> **Exercise prompt**:
Every line of the records below that has the word "splitting" should be copied.

> **Given data**:
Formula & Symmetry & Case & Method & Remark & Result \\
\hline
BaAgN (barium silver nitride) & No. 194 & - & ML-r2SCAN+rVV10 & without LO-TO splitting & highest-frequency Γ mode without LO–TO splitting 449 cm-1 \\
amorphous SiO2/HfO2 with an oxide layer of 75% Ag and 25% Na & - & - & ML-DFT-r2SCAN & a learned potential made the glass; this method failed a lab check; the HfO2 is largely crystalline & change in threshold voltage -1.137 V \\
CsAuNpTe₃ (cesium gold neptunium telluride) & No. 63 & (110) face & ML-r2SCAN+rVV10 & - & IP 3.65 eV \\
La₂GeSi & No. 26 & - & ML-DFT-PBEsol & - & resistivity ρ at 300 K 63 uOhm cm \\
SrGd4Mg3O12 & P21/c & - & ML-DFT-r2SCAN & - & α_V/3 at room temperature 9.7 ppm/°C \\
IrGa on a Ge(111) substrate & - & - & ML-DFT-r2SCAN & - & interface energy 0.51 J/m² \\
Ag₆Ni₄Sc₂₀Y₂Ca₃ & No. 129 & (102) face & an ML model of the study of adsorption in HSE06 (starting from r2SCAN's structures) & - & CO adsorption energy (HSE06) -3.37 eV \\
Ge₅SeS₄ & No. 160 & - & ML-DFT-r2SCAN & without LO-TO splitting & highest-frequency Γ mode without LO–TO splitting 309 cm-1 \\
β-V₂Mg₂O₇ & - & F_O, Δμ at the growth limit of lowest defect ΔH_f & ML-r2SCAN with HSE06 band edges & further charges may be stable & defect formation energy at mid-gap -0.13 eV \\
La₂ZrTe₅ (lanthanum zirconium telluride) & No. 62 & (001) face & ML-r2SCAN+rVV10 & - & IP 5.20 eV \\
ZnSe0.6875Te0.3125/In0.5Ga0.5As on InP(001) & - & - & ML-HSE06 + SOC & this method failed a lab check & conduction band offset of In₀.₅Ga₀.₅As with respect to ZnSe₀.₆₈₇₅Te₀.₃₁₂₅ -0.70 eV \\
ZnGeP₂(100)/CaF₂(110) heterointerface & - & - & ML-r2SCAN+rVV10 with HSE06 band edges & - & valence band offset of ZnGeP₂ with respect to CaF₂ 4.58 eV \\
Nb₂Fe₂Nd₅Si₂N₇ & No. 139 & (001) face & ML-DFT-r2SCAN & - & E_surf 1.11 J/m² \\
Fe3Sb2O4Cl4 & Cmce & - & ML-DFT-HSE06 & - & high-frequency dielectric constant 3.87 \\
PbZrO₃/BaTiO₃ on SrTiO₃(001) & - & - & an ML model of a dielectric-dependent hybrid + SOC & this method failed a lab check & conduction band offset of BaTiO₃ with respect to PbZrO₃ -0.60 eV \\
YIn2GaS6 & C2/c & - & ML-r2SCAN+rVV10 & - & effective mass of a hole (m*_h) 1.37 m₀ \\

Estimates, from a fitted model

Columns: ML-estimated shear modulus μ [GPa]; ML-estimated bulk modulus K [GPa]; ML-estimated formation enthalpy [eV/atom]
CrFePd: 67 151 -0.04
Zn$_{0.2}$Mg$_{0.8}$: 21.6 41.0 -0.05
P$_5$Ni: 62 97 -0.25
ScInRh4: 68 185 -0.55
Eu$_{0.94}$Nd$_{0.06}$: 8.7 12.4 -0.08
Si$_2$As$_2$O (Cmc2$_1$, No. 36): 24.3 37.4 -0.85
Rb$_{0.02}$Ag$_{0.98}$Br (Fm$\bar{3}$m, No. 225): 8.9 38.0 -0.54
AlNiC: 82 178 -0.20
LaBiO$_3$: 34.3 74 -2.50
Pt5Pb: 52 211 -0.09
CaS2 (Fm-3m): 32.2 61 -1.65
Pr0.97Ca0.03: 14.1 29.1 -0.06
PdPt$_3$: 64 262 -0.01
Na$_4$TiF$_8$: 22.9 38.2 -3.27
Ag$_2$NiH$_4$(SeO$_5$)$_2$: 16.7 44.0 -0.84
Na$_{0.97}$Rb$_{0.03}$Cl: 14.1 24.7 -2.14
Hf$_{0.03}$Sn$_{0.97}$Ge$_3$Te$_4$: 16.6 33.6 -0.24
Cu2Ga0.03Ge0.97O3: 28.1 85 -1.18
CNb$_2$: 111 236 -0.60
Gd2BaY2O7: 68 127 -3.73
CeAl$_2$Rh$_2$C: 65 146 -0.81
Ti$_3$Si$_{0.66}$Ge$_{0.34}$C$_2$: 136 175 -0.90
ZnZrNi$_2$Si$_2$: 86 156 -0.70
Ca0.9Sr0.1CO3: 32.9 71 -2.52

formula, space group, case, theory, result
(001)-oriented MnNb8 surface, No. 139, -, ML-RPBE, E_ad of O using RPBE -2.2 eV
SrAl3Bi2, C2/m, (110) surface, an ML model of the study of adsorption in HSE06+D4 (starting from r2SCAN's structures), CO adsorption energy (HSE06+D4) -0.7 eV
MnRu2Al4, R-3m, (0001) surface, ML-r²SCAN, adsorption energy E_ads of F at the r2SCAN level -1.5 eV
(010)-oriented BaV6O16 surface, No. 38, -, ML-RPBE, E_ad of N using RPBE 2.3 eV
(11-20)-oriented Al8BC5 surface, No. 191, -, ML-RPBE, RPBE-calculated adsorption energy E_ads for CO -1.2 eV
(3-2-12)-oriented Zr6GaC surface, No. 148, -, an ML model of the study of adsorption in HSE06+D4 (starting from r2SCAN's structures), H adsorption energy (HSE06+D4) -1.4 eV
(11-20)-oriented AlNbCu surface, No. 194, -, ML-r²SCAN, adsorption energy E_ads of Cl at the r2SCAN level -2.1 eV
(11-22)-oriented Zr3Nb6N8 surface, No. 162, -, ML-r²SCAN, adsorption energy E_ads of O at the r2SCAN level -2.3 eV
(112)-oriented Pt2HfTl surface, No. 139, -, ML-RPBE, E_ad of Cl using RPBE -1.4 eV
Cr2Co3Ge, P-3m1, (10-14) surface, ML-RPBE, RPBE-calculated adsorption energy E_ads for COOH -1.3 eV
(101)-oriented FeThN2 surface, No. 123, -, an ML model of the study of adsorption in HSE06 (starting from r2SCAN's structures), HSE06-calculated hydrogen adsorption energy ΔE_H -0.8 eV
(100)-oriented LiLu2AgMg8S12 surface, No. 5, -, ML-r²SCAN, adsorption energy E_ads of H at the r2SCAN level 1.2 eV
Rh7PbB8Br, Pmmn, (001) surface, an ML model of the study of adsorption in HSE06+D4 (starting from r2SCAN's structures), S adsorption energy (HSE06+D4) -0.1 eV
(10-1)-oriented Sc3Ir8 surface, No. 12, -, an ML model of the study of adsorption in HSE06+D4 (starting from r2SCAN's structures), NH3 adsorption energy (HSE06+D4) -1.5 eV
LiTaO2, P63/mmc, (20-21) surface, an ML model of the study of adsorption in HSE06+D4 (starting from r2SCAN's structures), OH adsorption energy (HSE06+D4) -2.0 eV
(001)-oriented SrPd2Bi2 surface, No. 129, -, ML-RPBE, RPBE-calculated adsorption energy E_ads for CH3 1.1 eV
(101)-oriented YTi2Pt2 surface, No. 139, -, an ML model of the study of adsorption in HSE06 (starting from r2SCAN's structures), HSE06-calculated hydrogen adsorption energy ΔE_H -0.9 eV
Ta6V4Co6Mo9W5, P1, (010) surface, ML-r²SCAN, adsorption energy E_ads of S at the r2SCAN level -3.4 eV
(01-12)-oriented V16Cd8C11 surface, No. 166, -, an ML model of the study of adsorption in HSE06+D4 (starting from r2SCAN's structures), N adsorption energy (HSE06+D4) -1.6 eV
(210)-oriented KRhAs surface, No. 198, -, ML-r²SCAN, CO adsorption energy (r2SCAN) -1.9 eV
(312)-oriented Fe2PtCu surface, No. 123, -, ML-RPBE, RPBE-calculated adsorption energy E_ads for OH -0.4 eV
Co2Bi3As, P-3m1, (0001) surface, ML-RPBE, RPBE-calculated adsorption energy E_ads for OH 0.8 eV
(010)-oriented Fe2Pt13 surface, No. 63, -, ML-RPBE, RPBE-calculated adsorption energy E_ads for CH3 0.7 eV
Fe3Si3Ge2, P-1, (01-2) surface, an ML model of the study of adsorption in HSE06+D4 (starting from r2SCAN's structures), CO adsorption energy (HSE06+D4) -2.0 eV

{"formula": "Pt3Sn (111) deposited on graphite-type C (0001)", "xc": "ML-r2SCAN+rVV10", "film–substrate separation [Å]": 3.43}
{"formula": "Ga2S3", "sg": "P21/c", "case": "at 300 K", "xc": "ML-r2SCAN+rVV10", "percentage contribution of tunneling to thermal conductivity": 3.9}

> **Exercise answer**:
BaAgN (barium silver nitride) & No. 194 & - & ML-r2SCAN+rVV10 & without LO-TO splitting & highest-frequency Γ mode without LO–TO splitting 449 cm-1 \\
Ge₅SeS₄ & No. 160 & - & ML-DFT-r2SCAN & without LO-TO splitting & highest-frequency Γ mode without LO–TO splitting 309 cm-1 \\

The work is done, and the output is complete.